> **Goal of the exercise**
In the data below, how many lines include the string "values"? Give only the number.

-------

Computed values

The H_i defect in cubic GaAs ([defect] = 1×10²⁰ cm⁻³, q = +1, ignoring scattering from mobile carriers) was studied in PBEsol (partly with r2SCAN force constants) + T-matrix and Boltzmann transport (remark: the same calculation in r2SCAN missed its lab check on dopants that give free carriers; the defect's scattering is probably a little low; from a small supercell, whose images affect the defect strongly; rough, as an atom is too loosely held to be harmonic), where its lattice thermal conductivity reduction at 300 K equals 43 % and its added lattice thermal resistivity Δ(1/κL) at 300 K equals 21 m K/kW.
NO/freestanding 1L-MoS2 with V_S in the top S plane at a concentration of 1 per 16 sites of that plane (associative (non-dissociative) adsorption at 0.72 nm⁻²) was studied in r2SCAN+rVV10 (remark: not checked against measurements), where its ΔE_ads (negative means binding) equals -2.69 eV.
A Br atom (bonded to 3 Co of the surface) of reacted HBr (split into Br (on Co) and H (on Co)) on clean (0001) surface of cobalt (surface coverage 1.19 nm⁻²) was studied in r2SCAN ΔSCF on r2SCAN+rVV10 geometries (remark: other products may be lower), where its binding energy of the Br 3d5/2 photoemission line (zero at the Fermi level, calibrated using one measured line) equals 69.02 eV.
gaseous BOI⁻ (doublet, anion of: iodooxoboron) was studied in ωB97X-D3(BJ), where its vibrational wavenumber in the harmonic approximation (mode 1 out of 3, lowest first) equals 146 cm^-1, its vibrational wavenumber in the harmonic approximation (mode 2 out of 3, lowest first) equals 385 cm^-1 and its vibrational wavenumber in the harmonic approximation (mode 3 out of 3, lowest first) equals 1769 cm^-1.
Within rev-vdW-DF2//r2SCAN+rVV10, the reaction MoO2Cl2 → MoO2Cl* + Cl* at a full inhibitor layer of hexafluoroacetylacetone (enol) (bound by Hhfac → C5HO2F6* + ½ H2; 2.8 per nm²) on bare TiN(100) (1.78 nm² cell) (remark: not checked against measurements) is found to have a ΔE, separated reactants → adsorbed products of 0.62 eV.
Within HISS, the Be_i defect in diamond cubic Si (μ_tot(q = +1) = 1 μB, μ_tot(q = 0) = 0 μB, q = 0 in a metastable atomic configuration) (remark: such barriers missed their lab check, and real ones can be far lower) is found to have a Marcus barrier for electron capture in charge state +1 of 0.14 eV.
the gas-phase silylation NbCl5 + SiHCl3 → Nb(SiCl3)Cl4 + HCl was studied in transition-state theory with Eckart tunneling on PBE0-D3(BJ)//ωB97X-D3(BJ) (remark: not checked against measurements), where its log10 rate constant (cm3 molecule-1 s-1, 100 °C, high-P limit) equals -31.1, its log10 rate constant (cm3 molecule-1 s-1, 200 °C, high-P limit) equals -27.7, its log10 rate constant (cm3 molecule-1 s-1, 300 °C, high-P limit) equals -25.5 and its log10 rate constant (cm3 molecule-1 s-1, 400 °C, high-P limit) equals -23.9.
Within PBEsol + dilute-defect thermodynamics with r2SCAN vibrations, the Va_Si defect in Ni2Si [Pnma] (remark: the same calculation in r2SCAN missed its lab check on diffusion in compounds) is found to have a log10 of the equilibrium defect site fraction (per lattice site) at 400 °C, on-stoichiometry of -9.5, a log₁₀ of the thermal-equilibrium defect concentration per lattice site at 400 °C for an 0.2 at.% Ni excess of -6.3 and a log₁₀ of the thermal-equilibrium defect concentration per lattice site at 400 °C for an 0.2 at.% Si excess of -18.2.
Within PBEsol on r2SCAN+rVV10 geometries, a free-standing (011) film of 8 cation layers cut from polar orthorhombic (Pca21) HfO2 (polar axis c, with 1 × (F⁻ added on the positive face and H⁺ added on the negative face) per 37 Å² cell) (remark: not checked against measurements) is found to have a surface energy per unit area (mean of both faces, relative to the crystal and free HF at 0 K) of 1.03 J/m^2, an energy measured from the monoclinic (P21/c) bulk and a reservoir of free HF at 0 K of 357.4 meV per cation and an energy of the parent bulk crystal relative to the bulk monoclinic (P21/c) phase of 60.0 meV per cation.
Within r2SCAN+rVV10, the band of the antisymmetric In-C stretch of CH3 bonded to In (one mode per cell) at the reacting site after the step O-H* + InMe3 → O-InMe2* + CH4 on alpha-cristobalite SiO2 (101) surface carrying 4.9 × 10¹⁴ single silanols/cm² (1.6 nm² supercell) (remark: the product may have lower forms) is found to have a d_avg of the bonds involved in the stretching mode of 2.139 Å and a Cartesian interatomic force constant along the bond of 10.4 eV/Å².
Within HSE06 on r2SCAN geometries, an O atom (bonded to 3 In and 1 Zn at 1.98 to 2.34 Å) in amorphous In-Zn mixed oxide with a molar In-to-Zn ratio of 2:1 (pristine structure from quench run 2) (remark: such values missed their lab check; a learned potential made the glass) is found to have a NQCC C_Q for ¹⁷O of -1.81 MHz.
a slab model of the orthorhombic Pbcn Hf0.5Zr0.5O2 (101) surface (free-standing, 8 cation layers) (4.9 x 5.7 x 5.2 Å reference cell for hkl, interleaved Hf and Zr planes, uncovered surfaces) was studied in HSE06 on r2SCAN+rVV10 geometries (remark: not checked against measurements; it may have no barrier to the lower form; only metastable; the k-mesh can miss a band edge), where its surface ionization potential on the side where the vacuum level lies higher equals 7.51 eV, its depth of the valence band maximum below the lower of the two surface vacuum levels equals 6.52 eV, its higher-vacuum-level-side electron affinity equals 2.91 eV, its EA (lower-vacuum-level face) equals 1.92 eV and its calculated energy band gap (counting any surface states) equals 4.59 eV.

-------

> **Expected answer**
2